• _AIM OF THE TASK_
Return exactly the lines of the records below, starting at the line that contains "spin polarization around the Fermi energy: -8.88" and ending at the line that contains "single-crystal elastic constant C11: 166.7", with both of those lines kept.

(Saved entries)
++++++++++

First-principles data

AlGa (R-3m), -1.5% biaxial strain in the (0001) plane
functional: AM05
N(E) within ~0.2 eV of E_F: 0.399 states/eV per atom
mean Fermi velocity ⟨v_F⟩: 14.05 10⁵ m/s

La2Pd4GaAl3 (P-4m2), -3.6% uniaxial strain along [001], other dimensions held
functional: MS-PBEl
N(E) within ~0.2 eV of E_F: 0.590 states/eV per atom
σ_uniaxial (tensile > 0): -5.328 GPa

Ce2RhCuGe4 (#38)
functional: DFT-PBEsol
remark: doubtful
N(E) within ~0.2 eV of E_F: 1.805 states/eV per atom
spin polarization around the Fermi energy: 13.37 %

Te3Se4 (#12), external pressure of 6 GPa
functional: HSE06+D3(BJ)
N(E) within ~0.2 eV of E_F: 0.273 states/eV per atom

CuP2WSe6 (#5)
functional: rev-vdW-DF2
remark: doubtful: a missing or small moment may come from starting with too little spin, or none
N(E) within ~0.2 eV of E_F: 0.585 states/eV per atom

Mn6CoNi (P-6m2)
functional: rev-vdW-DF2
N(E) within ~0.2 eV of E_F: 1.285 states/eV per atom
spin polarization around the Fermi energy: 1.07 %
highest spin moment of any atom: 0.085 Bohr magnetons

La2Co4InGa3 (P-4m2)
functional: TASK
N(E) within ~0.2 eV of E_F: 0.567 states/eV per atom

BaAg2Ga (#166)
functional: DFT-r2SCAN
N(E) within ~0.2 eV of E_F: 0.528 states/eV per atom
mean Fermi velocity ⟨v_F⟩: 5.852 10⁵ m/s

Ba4Pt (Pm-3m), +0.75% biaxial strain in the (001) plane
functional: DFT-r2SCAN
N(E) within ~0.2 eV of E_F: 0.753 states/eV per atom
energy relative to the unstrained structure: 0.656 meV per atom
average in-plane stress (σ_xx + σ_yy)/2 (tensile > 0): 0.261 GPa

La5Si4 (C2/m)
functional: HISS
N(E) within ~0.2 eV of E_F: 0.562 states/eV per atom

BaIrPtO6 (#149), (0001)-plane biaxial strain: +1%, cell clamped out of plane
functional: OFR2
N(E) within ~0.2 eV of E_F: 0.400 states/eV per atom
spin polarization around the Fermi energy: -5.54 %
highest spin moment of any atom: 1.137 Bohr magnetons
energy relative to the unstrained structure: 2.428 meV per atom
average in-plane stress (σ_xx + σ_yy)/2 (tensile > 0): 2.757 GPa

Hf2VW3 (#123), keeping the Ta2VW3 lattice
functional: rVV10
N(E) within ~0.2 eV of E_F: 1.250 states/eV per atom

Pt5Ag (#123)
functional: DFT-r2SCAN
N(E) within ~0.2 eV of E_F: 1.340 states/eV per atom

CoNi2Se4 (#12), under biaxial strain of -0.5% in the (010) plane
functional: DFT-r2SCAN
N(E) within ~0.2 eV of E_F: 0.578 states/eV per atom
energy relative to the unstrained structure: 0.473 meV per atom
average in-plane stress (σ_xx + σ_yy)/2 (tensile > 0): -0.784 GPa

Y2PdGe (P21/m)
functional: DFT-r2SCAN
N(E) within ~0.2 eV of E_F: 0.255 states/eV per atom

Sr3Al2In4 (#12)
functional: HISS
N(E) within ~0.2 eV of E_F: 0.292 states/eV per atom

rock-salt mercury(II) sulfide (#225)
functional: DFT-r2SCAN
N(E) within ~0.2 eV of E_F: 0.405 states/eV per atom
mean Fermi velocity ⟨v_F⟩: 5.141 10⁵ m/s

TiMo3 (#225), (111)-plane biaxial strain: +3%, cell clamped out of plane
functional: vdW-DF
N(E) within ~0.2 eV of E_F: 0.861 states/eV per atom
mean Fermi velocity ⟨v_F⟩: 5.284 10⁵ m/s

Au4CuBi4 (#121)
functional: DFT-r2SCAN
N(E) within ~0.2 eV of E_F: 0.462 states/eV per atom

ScB2C (Pmma)
functional: mBEEF
N(E) within ~0.2 eV of E_F: 0.243 states/eV per atom

Ti5Mo4Al (#123)
functional: DFT-PBEsol
N(E) within ~0.2 eV of E_F: 1.335 states/eV per atom

RbPrTe2 (#166)
functional: mBEEF
N(E) within ~0.2 eV of E_F: 0.931 states/eV per atom
mean Fermi velocity ⟨v_F⟩: 1.130 10⁵ m/s
spin polarization around the Fermi energy: 99.80 %
highest spin moment of any atom: 2.078 Bohr magnetons

Hf2IrAl5 (C2/m)
functional: DFT-HSE06
N(E) within ~0.2 eV of E_F: 0.319 states/eV per atom
Voigt–Reuss–Hill shear modulus: 64.06 GPa
VRH-averaged elastic modulus E: 164.7 GPa
Poisson's ratio from the Hill-averaged bulk and shear moduli: 0.286
longitudinal sound velocity v_l (polycrystalline): 5.051 km/s
polycrystalline shear wave velocity: 2.766 km/s

Y2PbC (#194), keeping the Y2SnC lattice
functional: MS0
N(E) within ~0.2 eV of E_F: 0.339 states/eV per atom

Ag4Ni4Bi (I4/mmm), on the lattice of Ag4Cd4Bi
functional: DFT-r2SCAN
N(E) within ~0.2 eV of E_F: 0.585 states/eV per atom
spin polarization around the Fermi energy: -41.62 %
highest spin moment of any atom: 0.818 Bohr magnetons

RbAg3F6 (Cmmm), on the lattice of KAg3F6
functional: DFT-PBEsol
N(E) within ~0.2 eV of E_F: 0.411 states/eV per atom

PbGe9 (#119)
functional: SCAN
N(E) within ~0.2 eV of E_F: 0.066 states/eV per atom

Au6InSb (#25), uniaxially strained by +3% along [100]
functional: DFT-r2SCAN
remark: doubtful: the k-mesh, or the interpolation on it, may be too coarse
N(E) within ~0.2 eV of E_F: 0.290 states/eV per atom

ZrW2C3 (#71)
functional: DFT-r2SCAN
N(E) within ~0.2 eV of E_F: 0.418 states/eV per atom

Ru3In2B2 (#65)
functional: optB88-vdW
N(E) within ~0.2 eV of E_F: 0.596 states/eV per atom

NbCo3 (#139)
functional: DFT (LDA)
N(E) within ~0.2 eV of E_F: 1.179 states/eV per atom
mean Fermi velocity ⟨v_F⟩: 2.325 10⁵ m/s
spin polarization around the Fermi energy: -8.88 %
highest spin moment of any atom: 0.714 Bohr magnetons

Sc2RhCu (#225)
functional: DFT-HSE06
N(E) within ~0.2 eV of E_F: 0.514 states/eV per atom
mean Fermi velocity ⟨v_F⟩: 6.400 10⁵ m/s
Voigt–Reuss–Hill shear modulus: 41.14 GPa
VRH-averaged elastic modulus E: 110.5 GPa
single-crystal elastic constant C11: 166.7 GPa
single-crystal elastic constant C12: 92.33 GPa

++++++++++

• _ANSWER BOX_
spin polarization around the Fermi energy: -8.88 %
highest spin moment of any atom: 0.714 Bohr magnetons

Sc2RhCu (#225)
functional: DFT-HSE06
N(E) within ~0.2 eV of E_F: 0.514 states/eV per atom
mean Fermi velocity ⟨v_F⟩: 6.400 10⁵ m/s
Voigt–Reuss–Hill shear modulus: 41.14 GPa
VRH-averaged elastic modulus E: 110.5 GPa
single-crystal elastic constant C11: 166.7 GPa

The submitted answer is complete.